To do: Both the line containing "amorphous Si71Al29 oxynitride" and the line containing "modulus 36.3 GPa" belong to the span. Output exactly that span from the listing below, and nothing outside it.

»»

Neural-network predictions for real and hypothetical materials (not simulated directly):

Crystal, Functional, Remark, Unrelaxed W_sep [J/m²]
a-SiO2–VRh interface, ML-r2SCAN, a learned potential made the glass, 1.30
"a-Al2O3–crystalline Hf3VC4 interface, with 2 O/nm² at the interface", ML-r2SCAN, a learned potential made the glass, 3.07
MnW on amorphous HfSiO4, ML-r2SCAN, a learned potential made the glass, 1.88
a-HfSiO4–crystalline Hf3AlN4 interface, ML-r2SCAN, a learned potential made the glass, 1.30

««
»»

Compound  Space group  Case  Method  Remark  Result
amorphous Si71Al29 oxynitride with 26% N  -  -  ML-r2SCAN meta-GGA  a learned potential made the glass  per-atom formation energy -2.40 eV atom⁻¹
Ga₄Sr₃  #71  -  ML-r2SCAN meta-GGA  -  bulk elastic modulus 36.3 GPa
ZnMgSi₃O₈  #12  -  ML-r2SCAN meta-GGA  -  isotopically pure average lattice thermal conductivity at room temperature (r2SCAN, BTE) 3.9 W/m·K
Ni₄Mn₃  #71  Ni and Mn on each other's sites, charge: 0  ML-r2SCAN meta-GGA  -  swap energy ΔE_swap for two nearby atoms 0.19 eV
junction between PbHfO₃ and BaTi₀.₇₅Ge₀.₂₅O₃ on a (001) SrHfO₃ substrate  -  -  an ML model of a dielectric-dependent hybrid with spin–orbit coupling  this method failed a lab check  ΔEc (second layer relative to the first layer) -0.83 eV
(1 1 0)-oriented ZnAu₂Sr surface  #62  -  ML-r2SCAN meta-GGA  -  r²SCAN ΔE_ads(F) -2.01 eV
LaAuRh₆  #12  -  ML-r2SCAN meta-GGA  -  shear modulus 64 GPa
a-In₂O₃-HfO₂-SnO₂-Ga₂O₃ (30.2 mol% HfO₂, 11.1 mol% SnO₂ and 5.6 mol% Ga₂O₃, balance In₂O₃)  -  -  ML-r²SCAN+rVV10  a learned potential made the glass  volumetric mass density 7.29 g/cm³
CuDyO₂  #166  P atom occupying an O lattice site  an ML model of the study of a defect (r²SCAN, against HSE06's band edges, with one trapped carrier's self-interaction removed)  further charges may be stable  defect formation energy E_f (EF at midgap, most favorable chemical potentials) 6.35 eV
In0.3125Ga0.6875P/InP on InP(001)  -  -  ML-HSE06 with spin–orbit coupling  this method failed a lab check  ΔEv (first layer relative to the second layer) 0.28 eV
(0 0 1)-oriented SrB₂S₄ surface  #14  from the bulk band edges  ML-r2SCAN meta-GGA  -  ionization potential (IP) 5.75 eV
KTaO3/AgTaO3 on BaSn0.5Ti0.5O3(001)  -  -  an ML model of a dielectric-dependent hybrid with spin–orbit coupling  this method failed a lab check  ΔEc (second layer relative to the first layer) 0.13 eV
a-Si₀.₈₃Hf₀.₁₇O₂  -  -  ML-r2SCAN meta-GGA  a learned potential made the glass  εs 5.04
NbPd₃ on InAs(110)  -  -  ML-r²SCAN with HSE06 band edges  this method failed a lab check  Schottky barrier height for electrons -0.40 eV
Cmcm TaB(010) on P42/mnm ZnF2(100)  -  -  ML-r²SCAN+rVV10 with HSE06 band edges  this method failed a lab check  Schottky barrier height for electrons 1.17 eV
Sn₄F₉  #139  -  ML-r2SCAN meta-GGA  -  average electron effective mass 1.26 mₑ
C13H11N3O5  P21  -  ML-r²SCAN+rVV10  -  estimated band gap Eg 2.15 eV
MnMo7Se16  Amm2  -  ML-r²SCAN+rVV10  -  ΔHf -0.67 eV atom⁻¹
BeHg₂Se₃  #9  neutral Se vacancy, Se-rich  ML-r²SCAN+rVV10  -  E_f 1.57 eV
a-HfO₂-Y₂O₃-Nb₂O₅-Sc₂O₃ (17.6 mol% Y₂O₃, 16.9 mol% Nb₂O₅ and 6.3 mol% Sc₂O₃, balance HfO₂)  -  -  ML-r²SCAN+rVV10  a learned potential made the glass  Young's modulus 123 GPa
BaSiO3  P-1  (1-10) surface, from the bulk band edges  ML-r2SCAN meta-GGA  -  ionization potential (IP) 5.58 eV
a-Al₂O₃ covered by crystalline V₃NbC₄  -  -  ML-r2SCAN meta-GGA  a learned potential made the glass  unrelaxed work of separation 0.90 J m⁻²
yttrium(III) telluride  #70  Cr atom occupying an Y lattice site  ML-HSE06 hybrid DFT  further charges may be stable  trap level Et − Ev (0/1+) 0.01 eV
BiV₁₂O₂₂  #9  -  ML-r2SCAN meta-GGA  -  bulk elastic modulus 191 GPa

««

Problem solution:
amorphous Si71Al29 oxynitride with 26% N  -  -  ML-r2SCAN meta-GGA  a learned potential made the glass  per-atom formation energy -2.40 eV atom⁻¹
Ga₄Sr₃  #71  -  ML-r2SCAN meta-GGA  -  bulk elastic modulus 36.3 GPa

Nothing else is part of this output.